# EXERCISE REQUIREMENTS:
Your answer should hold exactly the lines from the one with "S 1.826 11.647 10.437" through the last line of the material below, nothing before and nothing extra.

# PROVIDED RECORDS:
S -0.001 16.998 7.484
S 3.692 16.991 7.515
S 9.225 13.893 7.619
S 12.855 13.861 7.588
S -7.398 16.986 7.618
S 7.384 17 7.601
S 11.08 17.159 7.804
Sn 2.025 3.226 8.547
Sn 20.008 3.271 8.6
Sn 5.736 3.262 8.701
Sn -0.008 6.371 8.809
Sn 3.709 6.416 8.832
Sn 18.365 6.419 8.849
Sn 9.272 3.196 8.929
Sn 16.49 3.185 8.921
Sn 7.409 6.422 8.887
Sn 11.061 6.4 8.944
Sn 14.709 6.397 8.926
Sn -1.844 9.566 8.91
Sn 1.835 9.565 8.908
Sn 5.529 9.585 8.945
Sn 16.561 9.583 8.95
Sn 12.883 3.194 8.963
Sn 9.214 9.588 8.987
Sn 12.885 9.585 8.987
Sn -0.003 12.748 8.958
Sn 3.673 12.749 8.983
Sn -7.361 12.753 9.027
Sn -3.68 12.75 8.979
Sn 7.354 12.763 9.039
Sn -5.501 15.934 9.047
Sn -1.832 15.936 8.977
Sn 1.833 15.931 8.982
Sn 5.499 15.931 9.044
Sn -3.636 19.121 8.973
Sn 0.01 19.12 8.964
Sn 3.651 19.117 8.988
Sn 11.034 12.756 9.077
Sn 12.877 15.887 9.136
Sn -7.349 19.089 9.06
Sn 7.3 19.102 9.073
Sn 21.993 0.151 9.188
Sn 9.17 15.957 9.184
S -1.813 5.19 10.249
S 1.813 5.171 10.211
S 5.491 5.231 10.292
S 11.044 2.129 10.449
S 7.335 2.187 10.377
S 18.476 2.207 10.372
S 9.19 5.321 10.398
S 12.892 5.326 10.434
S 16.596 5.314 10.37
S 0.001 8.427 10.359
S 3.661 8.44 10.387
S -3.659 8.458 10.395
S 7.34 8.472 10.432
S 14.744 8.494 10.44
S 1.826 11.647 10.437
S -1.832 11.654 10.436
S 3.329 2.107 10.497
S 14.726 2.14 10.458
S 11.045 8.497 10.46
S -5.5 11.667 10.477
S 5.491 11.654 10.479
S 9.184 11.671 10.526
S 12.9 11.681 10.515
S -3.656 14.873 10.491
S -0.005 14.864 10.461
S 3.648 14.861 10.493
S -5.438 18.127 10.495
S -1.817 18.08 10.462
S 1.82 18.068 10.47
S 5.452 18.086 10.525
S 7.303 14.848 10.574
S -7.331 14.853 10.556
S 11.042 14.869 10.623
S 9.038 18.055 10.65
S -8.809 17.914 10.851
Sn 1.238 0.984 11.758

# SOLUTION BELOW:
S 1.826 11.647 10.437
S -1.832 11.654 10.436
S 3.329 2.107 10.497
S 14.726 2.14 10.458
S 11.045 8.497 10.46
S -5.5 11.667 10.477
S 5.491 11.654 10.479
S 9.184 11.671 10.526
S 12.9 11.681 10.515
S -3.656 14.873 10.491
S -0.005 14.864 10.461
S 3.648 14.861 10.493
S -5.438 18.127 10.495
S -1.817 18.08 10.462
S 1.82 18.068 10.47
S 5.452 18.086 10.525
S 7.303 14.848 10.574
S -7.331 14.853 10.556
S 11.042 14.869 10.623
S 9.038 18.055 10.65
S -8.809 17.914 10.851
Sn 1.238 0.984 11.758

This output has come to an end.